Find and copy every line in the records that includes the string "Cmmm".

★ ★ ★ ★ ★

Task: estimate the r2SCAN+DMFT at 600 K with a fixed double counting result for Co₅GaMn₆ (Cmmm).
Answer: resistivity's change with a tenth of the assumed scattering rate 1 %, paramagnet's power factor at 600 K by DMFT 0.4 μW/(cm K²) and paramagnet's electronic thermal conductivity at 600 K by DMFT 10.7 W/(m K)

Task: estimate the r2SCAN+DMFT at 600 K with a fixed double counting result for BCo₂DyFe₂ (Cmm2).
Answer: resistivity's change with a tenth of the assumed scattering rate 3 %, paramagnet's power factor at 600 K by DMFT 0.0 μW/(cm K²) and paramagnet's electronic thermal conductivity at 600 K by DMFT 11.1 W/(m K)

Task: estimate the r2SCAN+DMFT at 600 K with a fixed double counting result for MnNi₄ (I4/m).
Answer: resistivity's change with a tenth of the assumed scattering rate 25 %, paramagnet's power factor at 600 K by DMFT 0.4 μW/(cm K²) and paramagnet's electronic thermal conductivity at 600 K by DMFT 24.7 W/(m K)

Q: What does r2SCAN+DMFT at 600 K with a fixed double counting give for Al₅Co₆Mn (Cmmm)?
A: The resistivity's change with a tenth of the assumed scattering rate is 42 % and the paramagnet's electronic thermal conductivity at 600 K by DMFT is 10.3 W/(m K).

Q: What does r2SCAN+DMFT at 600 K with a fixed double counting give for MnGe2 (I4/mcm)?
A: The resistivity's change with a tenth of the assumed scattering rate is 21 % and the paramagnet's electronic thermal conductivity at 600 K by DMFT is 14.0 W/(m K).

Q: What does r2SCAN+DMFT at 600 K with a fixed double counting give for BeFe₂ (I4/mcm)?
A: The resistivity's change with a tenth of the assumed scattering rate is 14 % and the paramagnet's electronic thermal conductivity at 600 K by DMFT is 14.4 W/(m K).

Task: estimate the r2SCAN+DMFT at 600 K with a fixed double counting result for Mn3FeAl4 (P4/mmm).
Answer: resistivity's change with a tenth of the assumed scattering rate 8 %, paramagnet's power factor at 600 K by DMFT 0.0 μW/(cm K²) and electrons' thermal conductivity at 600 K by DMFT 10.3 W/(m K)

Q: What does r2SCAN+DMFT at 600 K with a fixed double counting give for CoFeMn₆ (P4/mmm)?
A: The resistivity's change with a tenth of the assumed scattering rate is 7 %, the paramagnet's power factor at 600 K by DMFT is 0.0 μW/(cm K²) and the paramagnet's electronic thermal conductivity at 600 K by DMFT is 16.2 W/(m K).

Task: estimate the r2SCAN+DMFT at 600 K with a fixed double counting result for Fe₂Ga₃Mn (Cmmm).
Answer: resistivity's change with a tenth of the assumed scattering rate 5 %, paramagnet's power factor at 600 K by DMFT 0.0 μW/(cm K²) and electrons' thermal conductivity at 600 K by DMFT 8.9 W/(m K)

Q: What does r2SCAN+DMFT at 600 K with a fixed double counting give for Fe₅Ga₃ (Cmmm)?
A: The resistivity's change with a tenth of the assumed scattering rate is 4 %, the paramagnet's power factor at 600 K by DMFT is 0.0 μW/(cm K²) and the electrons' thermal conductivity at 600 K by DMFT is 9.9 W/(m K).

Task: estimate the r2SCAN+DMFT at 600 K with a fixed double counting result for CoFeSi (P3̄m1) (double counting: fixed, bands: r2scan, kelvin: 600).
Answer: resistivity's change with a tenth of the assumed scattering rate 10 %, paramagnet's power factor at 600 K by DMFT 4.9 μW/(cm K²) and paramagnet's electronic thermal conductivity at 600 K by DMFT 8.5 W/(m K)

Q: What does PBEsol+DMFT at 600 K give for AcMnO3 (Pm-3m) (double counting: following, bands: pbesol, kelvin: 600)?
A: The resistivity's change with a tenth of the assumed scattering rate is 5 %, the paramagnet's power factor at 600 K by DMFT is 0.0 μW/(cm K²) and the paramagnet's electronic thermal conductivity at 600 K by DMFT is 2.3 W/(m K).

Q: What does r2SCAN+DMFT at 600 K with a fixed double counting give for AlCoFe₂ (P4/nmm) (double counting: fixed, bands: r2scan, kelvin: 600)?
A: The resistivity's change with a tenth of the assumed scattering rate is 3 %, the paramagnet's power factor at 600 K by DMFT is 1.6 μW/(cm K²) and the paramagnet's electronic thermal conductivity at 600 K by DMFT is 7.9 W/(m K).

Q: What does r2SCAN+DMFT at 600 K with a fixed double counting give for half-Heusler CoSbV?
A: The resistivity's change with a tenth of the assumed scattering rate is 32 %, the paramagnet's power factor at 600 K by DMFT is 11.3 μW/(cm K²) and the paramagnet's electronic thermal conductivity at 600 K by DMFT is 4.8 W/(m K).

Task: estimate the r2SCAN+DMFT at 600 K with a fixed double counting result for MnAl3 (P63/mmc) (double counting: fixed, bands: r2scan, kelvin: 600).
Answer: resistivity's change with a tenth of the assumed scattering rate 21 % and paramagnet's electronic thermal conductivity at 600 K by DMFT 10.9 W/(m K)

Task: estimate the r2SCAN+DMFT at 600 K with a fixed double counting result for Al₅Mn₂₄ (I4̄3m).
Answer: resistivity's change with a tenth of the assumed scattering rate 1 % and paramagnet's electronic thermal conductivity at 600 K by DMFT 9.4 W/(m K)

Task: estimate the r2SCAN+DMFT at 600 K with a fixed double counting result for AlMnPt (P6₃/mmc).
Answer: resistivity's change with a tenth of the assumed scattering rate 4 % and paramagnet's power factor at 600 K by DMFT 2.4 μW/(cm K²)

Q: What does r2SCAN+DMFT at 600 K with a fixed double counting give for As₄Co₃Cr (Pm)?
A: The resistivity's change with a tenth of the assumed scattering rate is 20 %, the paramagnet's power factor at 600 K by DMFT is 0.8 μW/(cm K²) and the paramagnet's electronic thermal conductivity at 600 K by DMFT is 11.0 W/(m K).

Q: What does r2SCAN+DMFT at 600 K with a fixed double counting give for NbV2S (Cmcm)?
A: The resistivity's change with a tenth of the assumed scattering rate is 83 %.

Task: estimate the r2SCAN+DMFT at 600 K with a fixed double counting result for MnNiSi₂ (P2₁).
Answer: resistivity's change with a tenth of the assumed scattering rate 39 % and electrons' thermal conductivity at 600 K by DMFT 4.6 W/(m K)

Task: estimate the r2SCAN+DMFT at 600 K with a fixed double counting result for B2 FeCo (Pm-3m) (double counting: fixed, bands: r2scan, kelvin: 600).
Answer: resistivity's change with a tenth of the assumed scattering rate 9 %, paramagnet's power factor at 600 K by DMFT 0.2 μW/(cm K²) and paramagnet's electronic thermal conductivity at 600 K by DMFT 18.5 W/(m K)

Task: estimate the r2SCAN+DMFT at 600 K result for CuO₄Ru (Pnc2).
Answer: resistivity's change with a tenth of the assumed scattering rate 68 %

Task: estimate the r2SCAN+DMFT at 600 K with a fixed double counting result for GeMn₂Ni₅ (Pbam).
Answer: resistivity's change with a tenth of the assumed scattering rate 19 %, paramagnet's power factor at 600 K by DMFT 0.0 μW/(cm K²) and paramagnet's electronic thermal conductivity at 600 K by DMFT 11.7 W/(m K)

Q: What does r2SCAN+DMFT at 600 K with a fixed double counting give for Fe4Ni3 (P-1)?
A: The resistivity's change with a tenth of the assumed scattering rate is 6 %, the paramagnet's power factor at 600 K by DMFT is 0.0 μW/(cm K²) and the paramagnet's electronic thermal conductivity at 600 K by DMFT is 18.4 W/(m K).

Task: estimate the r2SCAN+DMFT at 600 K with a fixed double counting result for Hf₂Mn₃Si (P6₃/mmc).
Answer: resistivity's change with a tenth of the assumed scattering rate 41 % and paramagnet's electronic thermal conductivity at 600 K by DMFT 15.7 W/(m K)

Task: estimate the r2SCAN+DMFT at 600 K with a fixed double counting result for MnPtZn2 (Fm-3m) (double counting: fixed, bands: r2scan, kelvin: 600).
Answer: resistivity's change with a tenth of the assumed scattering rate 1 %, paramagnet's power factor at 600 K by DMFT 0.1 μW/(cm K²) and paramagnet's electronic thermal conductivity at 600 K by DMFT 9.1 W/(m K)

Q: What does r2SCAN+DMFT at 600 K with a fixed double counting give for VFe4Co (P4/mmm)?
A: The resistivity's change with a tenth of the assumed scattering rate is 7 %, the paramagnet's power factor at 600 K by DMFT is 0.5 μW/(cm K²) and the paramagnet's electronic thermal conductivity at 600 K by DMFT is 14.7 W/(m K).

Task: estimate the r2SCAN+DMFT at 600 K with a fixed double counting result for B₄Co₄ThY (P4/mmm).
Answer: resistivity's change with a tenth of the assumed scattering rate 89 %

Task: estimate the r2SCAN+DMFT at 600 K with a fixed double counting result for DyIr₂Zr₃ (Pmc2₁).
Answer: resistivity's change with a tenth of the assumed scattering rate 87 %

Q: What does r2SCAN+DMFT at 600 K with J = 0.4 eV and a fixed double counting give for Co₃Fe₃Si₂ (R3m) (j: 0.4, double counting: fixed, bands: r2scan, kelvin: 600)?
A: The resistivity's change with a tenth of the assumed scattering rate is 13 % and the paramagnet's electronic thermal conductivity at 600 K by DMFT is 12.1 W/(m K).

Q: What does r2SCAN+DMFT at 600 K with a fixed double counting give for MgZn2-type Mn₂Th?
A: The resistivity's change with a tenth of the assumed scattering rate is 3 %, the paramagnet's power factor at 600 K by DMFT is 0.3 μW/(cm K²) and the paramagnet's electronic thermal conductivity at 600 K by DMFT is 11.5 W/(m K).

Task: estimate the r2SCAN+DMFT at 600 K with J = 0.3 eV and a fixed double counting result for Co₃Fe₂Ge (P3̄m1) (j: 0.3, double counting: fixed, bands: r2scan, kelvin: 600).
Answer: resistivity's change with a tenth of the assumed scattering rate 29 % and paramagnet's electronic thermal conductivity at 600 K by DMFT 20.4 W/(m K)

★ ★ ★ ★ ★

## THE COMPLETED TASK
Task: estimate the r2SCAN+DMFT at 600 K with a fixed double counting result for Co₅GaMn₆ (Cmmm).
Q: What does r2SCAN+DMFT at 600 K with a fixed double counting give for Al₅Co₆Mn (Cmmm)?
Task: estimate the r2SCAN+DMFT at 600 K with a fixed double counting result for Fe₂Ga₃Mn (Cmmm).
Q: What does r2SCAN+DMFT at 600 K with a fixed double counting give for Fe₅Ga₃ (Cmmm)?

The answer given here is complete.